- _Exercise requirements_:
Given the entries that follow, write out exactly the lines starting at the one containing "Calculations on amorphous" and ending at the one containing "Calculations on Ag2CdZnCl4", both ends included, and only those.

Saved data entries
# Approximate values from a learned model for real and hypothetical materials (not simulated directly)

With ML-DFT-r2SCAN, we obtain for amorphous Si64Ti28Mg8 oxide (remark: a learned potential made the glass) an estimated band gap (tail states included) of 3.18 eV.

With ML-r2SCAN+D3, we obtain for glassy Se-Sb-Ge-S (27 at.% Sb, 25 at.% Ge and 12 at.% S, balance Se) (remark: a learned potential made the glass) an estimated bandgap energy with band tails omitted of 1.33 eV.

Calculations on glassy AlSiON (19.9 at.% Al, 19.1 at.% Si, 47 at.% O and 14 at.% N) with ML-DFT-r2SCAN (remark: a learned potential made the glass) yield an estimated band gap (tail states included) of 3.60 eV.

Calculations on glassy As-S-Te-Ge (24 at.% S, 19 at.% Te and 17 at.% Ge, balance As) with ML-DFT-HSE06 (remark: a learned potential made the glass) yield an estimated bandgap energy with band tails omitted of 1.75 eV.

Calculations on glassy S-Te (36 at.% Te, balance S) with ML-r2SCAN+D3 (remark: a learned potential made the glass) yield an estimated bandgap energy with band tails omitted of 1.30 eV.

Calculations on glassy silicon magnesium yttrium oxide (Mg/(Si+Mg+Y) = 0.25, Y/(Si+Mg+Y) = 0.2) with ML-DFT-r2SCAN (remark: a learned potential made the glass) yield an estimated band gap (tail states included) of 4.55 eV.

With ML-DFT-HSE06, we obtain for amorphous Si73Sr20Y7 oxynitride with 36% N (remark: a learned potential made the glass) an estimated band gap (tail states included) of 4.36 eV.

With ML-DFT-HSE06, we obtain for glassy SiTaLaON (20.6 at.% Si, 10.3 at.% Ta, 5.9 at.% La, 37.9 at.% O and 25.3 at.% N) (remark: a learned potential made the glass) an estimated band gap (tail states included) of 3.59 eV.

With ML-DFT-HSE06, we obtain for glassy silicon tantalum magnesium oxide (Ta/(Si+Ta+Mg) = 0.27, Mg/(Si+Ta+Mg) = 0.17) (remark: a learned potential made the glass) an estimated band gap (tail states included) of 5.03 eV.

Calculations on glassy silicon yttrium titanium oxide (Y/(Si+Y+Ti) = 0.29, Ti/(Si+Y+Ti) = 0.19) with ML-DFT-r2SCAN (remark: a learned potential made the glass) yield an estimated band gap (tail states included) of 3.37 eV.

With ML-DFT-r2SCAN, we obtain for glassy SiAlTiSrON (22.6 at.% Si, 6.7 at.% Al, 5.6 at.% Ti, 2.2 at.% Sr, 51.6 at.% O and 11.3 at.% N) (remark: a learned potential made the glass) an estimated band gap (tail states included) of 2.37 eV.

Calculations on glassy magnesium silicon titanium oxide (Si/(Mg+Si+Ti) = 0.37, Ti/(Mg+Si+Ti) = 0.07) with ML-DFT-r2SCAN (remark: a learned potential made the glass) yield an estimated band gap (tail states included) of 3.45 eV.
A fitted model's guesses for materials that may not exist

1. Sr5Mo2O10 (space group C222_1): ML-r2SCAN and HSE06 static dielectric constant 20.6
2. Rb2Hf(PO4)2 (01-11) surface (space group P-3): ML-DFT-r2SCAN ionization energy 6.12 eV
3. ZnSO3 (space group C2/m): ML-r2SCAN+rVV10 electron effective mass 0.92 electron masses
4. a-SiO2/a-HfO2 (Mo oxide layer): ML-DFT-r2SCAN (remark: a learned potential made the glass; this method failed a lab check; the HfO2 is largely crystalline) threshold shift -0.245 V
5. PbNi/Al2O3 interface: ML-DFT-r2SCAN (remark: a learned potential made the glass; this method failed a lab check) effective work function 4.15 eV
6. Sr(111) on Nb2O5(111) (B-type pentoxide structure): ML-r2SCAN+rVV10 (remark: this method failed a lab check) work of separation 2.14 J/m²
7. K2ThGa3P3S7O9 (space group C2/c), vacancy on the P sublattice, at the allowed chemical potentials that minimize its formation energy: ML-r2SCAN+rVV10 with HSE06 band edges (remark: further charges may be stable) formation energy with Fermi level in mid gap 3.82 eV
8. SrCo2O4 (space group P4122): ML-r2SCAN, quasi-harmonic to first order mean linear thermal expansion at 300 K by r2SCAN 8.3 10⁻⁶/K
Learned estimates of DFT results for real and hypothetical materials (not simulated directly):

Ba₂K₁₀O₂₄V₇(100) surface (space group #38) | ML-RPBE | adsorption energy of O by RPBE 1.99 eV
PRu₂S₃(001) surface (space group #4) | ML-BEEF-vdW, on RPBE's structures | adsorption energy of H by BEEF-vdW -0.20 eV
C₂GaTi₃ MAX phase(0001) surface | an ML model of the study of adsorption in HSE06+D4 (starting from r2SCAN's structures) | adsorption energy of H by HSE06+D4 -1.62 eV
V2Cr2C3 (space group C2/m), (112) surface | an ML model of the study of adsorption in HSE06 (starting from r2SCAN+rVV10's structures) | adsorption energy of S by HSE06 -1.78 eV
MnSe₂(110) surface (space group #58) | ML-RPBE | adsorption energy of CO by RPBE -0.36 eV
Mo₃Ta(210) surface (space group #225) | ML-r2SCAN meta-GGA | adsorption energy of OOH by r2SCAN 1.82 eV
GePdPr(101) surface (space group #62) | ML-RPBE | adsorption energy of N by RPBE -0.08 eV
IrRuW₂(111) surface (space group #51) | ML-r2SCAN meta-GGA | adsorption energy of NH3 by r2SCAN -1.19 eV
Ru₃Ta₂Ti₃(101̄2) surface (space group #193) | ML-RPBE | adsorption energy of CO by RPBE -2.25 eV
CaIn₈Ir₄La₃(101̄0) surface (space group #176) | ML-RPBE | adsorption energy of N by RPBE -0.35 eV
Cs₆Pb₃SnTe(303̄1) surface (space group #186) | an ML model of the study of adsorption in HSE06+D4 (starting from r2SCAN's structures) | adsorption energy of Cl by HSE06+D4 -2.02 eV
Ag2PdMg (space group Fm-3m), (110) surface | an ML model of the study of adsorption in HSE06 (starting from r2SCAN+rVV10's structures) | adsorption energy of COOH by HSE06 -0.88 eV
IrMgO₈SbSnZn(110) surface (space group #19) | an ML model of the study of adsorption in HSE06+D4 (starting from r2SCAN's structures) | adsorption energy of OH by HSE06+D4 -0.69 eV
FeOs3Ga4 (space group Im-3m), (110) surface | ML-r2SCAN meta-GGA | adsorption energy of C by r2SCAN 1.60 eV
BaSiO3 (space group P21/c), (100) surface | an ML model of the study of adsorption in HSE06+D4 (starting from r2SCAN's structures) | adsorption energy of F by HSE06+D4 1.23 eV
Se₅Zr₃(103) surface (space group #4) | ML-RPBE | adsorption energy of O by RPBE -0.90 eV
SSb₄Y₅(310) surface (space group #87) | an ML model of the study of adsorption in HSE06 (starting from r2SCAN's structures) | adsorption energy of S by HSE06 -0.95 eV
Co₂IrMn(110) surface (space group #123) | an ML model of the study of adsorption in HSE06+D4 (starting from r2SCAN+rVV10's structures) | adsorption energy of CO by HSE06+D4 -2.33 eV
As₂Ru₃Ti(010) surface (space group #65) | an ML model of the study of adsorption in HSE06 (starting from r2SCAN's structures) | adsorption energy of O by HSE06 0.76 eV
Al₁₉Co₂Ga₄Ho(110) surface (space group #71) | ML-r2SCAN meta-GGA | adsorption energy of F by r2SCAN -1.90 eV
C₄H₄Li₂O₆(101̄) surface (space group #9) | an ML model of the study of adsorption in HSE06+D4 (starting from r2SCAN's structures) | adsorption energy of OH by HSE06+D4 1.70 eV
ZrNb2Sb (space group Cmcm), (010) surface | ML-RPBE | adsorption energy of H by RPBE -0.24 eV
AlHf₂Sn₃(100) surface (space group #38) | ML-RPBE | adsorption energy of N2 by RPBE -1.08 eV
GeSe₃Si(103) surface (space group #74) | ML-RPBE | adsorption energy of O by RPBE 0.65 eV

compound, theory, remark, Young's modulus [GPa]
"non-crystalline W–Si–C–H (10 at.% W, 55 at.% Si, 21 at.% C and 14 at.% H, mass density 1.949 g cm⁻³)", ML-r²SCAN+rVV10, a learned potential made the glass, 94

ML estimates for known or invented materials (not simulated directly).

- LaAlGe$_{3}$ (R-3m): ML-r2SCAN estimated band gap E$_{g}$ 0.0 eV
- Ba$_{8}$P$_{5}$At (I-4): ML-r2SCAN estimated band gap E$_{g}$ 1.5 eV
- In$_{2}$MgPt$_{3}$Ga$_{4}$ (P-4m2): ML-r2SCAN estimated band gap E$_{g}$ 0.0 eV
- Li$_{2}$CsSbSe$_{4}$ (Imma): ML-r2SCAN estimated band gap E$_{g}$ 1.0 eV
- V$_{3}$InGaAg$_{6}$F$_{21}$ (P2$_{1}$): ML-r²SCAN+U+rVV10 estimated band gap E$_{g}$ 1.3 eV
- Y8Si3GeRu4 (Pm): ML-r²SCAN+rVV10 estimated band gap E$_{g}$ 0.0 eV
- Cu$_{2}$ZrTeSe$_{2}$ (C2/m): ML-TASK estimated band gap E$_{g}$ 0.6 eV
- YRh$_{2}$P$_{2}$ (P4/nmm): ML-r2SCAN estimated band gap E$_{g}$ 0.0 eV
- Ba3Sr16Ca6Co3Au2 (Imma): ML-r2SCAN estimated band gap E$_{g}$ 0.0 eV
- Tl$_{2}$ZrTa$_{2}$SO$_{11}$ (C2/c): ML-r2SCAN estimated band gap E$_{g}$ 3.3 eV
- Ti$_{2}$SnTe$_{2}$ (R-3m): ML-r2SCAN estimated band gap E$_{g}$ 0.0 eV
- Cu$_{4}$Po$_{3}$Br (Pmn2$_{1}$): ML-r2SCAN estimated band gap E$_{g}$ 0.0 eV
Values estimated by a neural network for possibly hypothetical materials

With ML-r2SCAN+rVV10, we obtain for a film of W(110) on WO3(010) (monoclinic tungsten trioxide type) (remark: this method failed a lab check) a reversible work per unit area to separate the interface into two free surfaces of 1.76 J/m².
Calculations on GaAs0.3125Sb0.6875/In0.75Ga0.25As on GaSb(110) with ML-HSE06+SOC (remark: this method failed a lab check) yield a valence band step from In0.75Ga0.25As to GaAs0.3125Sb0.6875 of 0.45 eV.
Calculations on amorphous SiO2/HfO2 with an oxide layer of 75% Sn and 25% Dy with ML-r2SCAN (remark: a learned potential made the glass; this method failed a lab check; the HfO2 is largely crystalline) yield a ΔVT of -0.101 V.
Calculations on CaPdAgAu [I-4m2] with ML-r2SCAN yield an intraband plasma frequency of 5.44 eV.
Calculations on Ag2CdZnCl4 [I-42m, No. 121] with ML-r2SCAN yield a heat of formation of -0.82 eV/atom.
With ML-r2SCAN, we obtain for Ta and Zn on each other's sites in ZnTa2(As2O7)3 [P21/c] (charge: 0) a formation energy of a close antisite pair of 1.32 eV.
With ML-r2SCAN, we obtain for the (112) surface of BaMgIn3 [I-4m2] a WF of 3.61 eV.
Calculations on an orthorhombic RuP2(010)/trigonal ZrS2(0001) junction with ML-r2SCAN+rVV10 with HSE06 band edges yield a valence band step from ZrS2 to RuP2 of 0.28 eV.
With ML-r2SCAN, we obtain for a (201)-oriented Y3Pd surface [Pnma, No. 62] a WF of 3.23 eV.
Calculations on a-Hf35Ag20Te45 with ML-r2SCAN with HSE06's shift (remark: a learned potential made the glass; this method failed a lab check) yield a predicted Tauc bandgap Eg of 1.66 eV.
With ML-r2SCAN with HSE06 band edges, we obtain for F replacing S in AgCuCdSiS4 [I-4, No. 82] (growth conditions giving the lowest defect formation energy) (remark: further charges may be stable) a formation energy with the Fermi level at midgap of 1.30 eV.
With ML-r2SCAN+rVV10 with HSE06 band edges, we obtain for a film of Os(0001) on CaWO4(001) (scheelite type) an n-type barrier height of 1.57 eV.
Calculations on a (001)-oriented Ca3Hf2Sn4 surface [C2/m, No. 12] with ML-r2SCAN yield a WF of 3.53 eV.
Calculations on a (010)-oriented CuVF4 surface [P21/c, No. 14] with ML-r2SCAN+U+rVV10 yield an E_surf of 0.61 J/m².
With ML-r2SCAN, we obtain for La3In2 [Immm, No. 71] a heat of formation of -0.53 eV/atom.
With ML-r2SCAN+rVV10, we obtain for amorphous 27.2B2O3-19.9Al2O3-27.9TiO2-25SiO2 (mol%) (remark: a learned potential made the glass) a density of 2.58 g cm⁻³.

{"compound": "WRh3 deposited on H-terminated diamond(111)", "method": "ML-r2SCAN with HSE06 band edges", "remark": "this method failed a lab check", "Ec − EF at the interface [eV]": 4.60}
{"compound": "TiB deposited on ZnO(10-10)", "method": "ML-r2SCAN with HSE06 band edges", "remark": "this method failed a lab check", "Ec − EF at the interface [eV]": -0.16}
{"compound": "Bi deposited on GaN(0001)", "method": "ML-r2SCAN with HSE06 band edges", "remark": "this method failed a lab check", "Ec − EF at the interface [eV]": 0.67}
{"compound": "ReB2 on AlN(10-10)", "method": "ML-r2SCAN with HSE06 band edges", "remark": "this method failed a lab check", "Ec − EF at the interface [eV]": 2.41}
{"compound": "CaBi2 deposited on BAs(001)", "method": "ML-r2SCAN with HSE06 band edges", "remark": "this method failed a lab check", "Ec − EF at the interface [eV]": 1.27}
{"compound": "TiCu2Al deposited on GaN(10-10)", "method": "ML-r2SCAN with HSE06 band edges", "remark": "this method failed a lab check", "Ec − EF at the interface [eV]": 0.66}
{"compound": "ZrGa2 on SiGe(110)", "method": "ML-r2SCAN with HSE06 band edges", "remark": "this method failed a lab check", "Ec − EF at the interface [eV]": 0.52}
{"compound": "PdTe deposited on 6H-SiC(0001)", "method": "ML-r2SCAN with HSE06 band edges", "remark": "this method failed a lab check", "Ec − EF at the interface [eV]": 0.99}
{"compound": "TiCr2 deposited on GaN(0001)", "method": "ML-r2SCAN with HSE06 band edges", "remark": "this method failed a lab check", "Ec − EF at the interface [eV]": 0.52}
{"compound": "VNi2Ga deposited on 6H-SiC(000-1)", "method": "ML-r2SCAN with HSE06 band edges", "remark": "this method failed a lab check", "Ec − EF at the interface [eV]": 1.06}
{"compound": "HfPd3 deposited on Si(111)", "method": "ML-r2SCAN with HSE06 band edges", "remark": "this method failed a lab check", "Ec − EF at the interface [eV]": 0.61}
{"compound": "TaPt3 on Si(111), with segregated Ti", "method": "ML-r2SCAN with HSE06 band edges", "remark": "this method failed a lab check", "Ec − EF at the interface [eV]": 0.62}
{"compound": "ErSb deposited on diamond(110)", "method": "ML-r2SCAN with HSE06 band edges", "remark": "this method failed a lab check; 4f levels left out", "Ec − EF at the interface [eV]": 4.19}
{"compound": "ScB12 deposited on Si(111), with segregated S", "method": "ML-r2SCAN with HSE06 band edges", "remark": "this method failed a lab check", "Ec − EF at the interface [eV]": 0.33}
{"compound": "HfRu on BAs(110)", "method": "ML-r2SCAN with HSE06 band edges", "remark": "this method failed a lab check", "Ec − EF at the interface [eV]": 1.39}
{"compound": "MgGa2 deposited on ZnSe(001)", "method": "ML-r2SCAN with HSE06 band edges", "remark": "this method failed a lab check", "Ec − EF at the interface [eV]": 0.54}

- _Your response_:
Calculations on amorphous SiO2/HfO2 with an oxide layer of 75% Sn and 25% Dy with ML-r2SCAN (remark: a learned potential made the glass; this method failed a lab check; the HfO2 is largely crystalline) yield a ΔVT of -0.101 V.
Calculations on CaPdAgAu [I-4m2] with ML-r2SCAN yield an intraband plasma frequency of 5.44 eV.
Calculations on Ag2CdZnCl4 [I-42m, No. 121] with ML-r2SCAN yield a heat of formation of -0.82 eV/atom.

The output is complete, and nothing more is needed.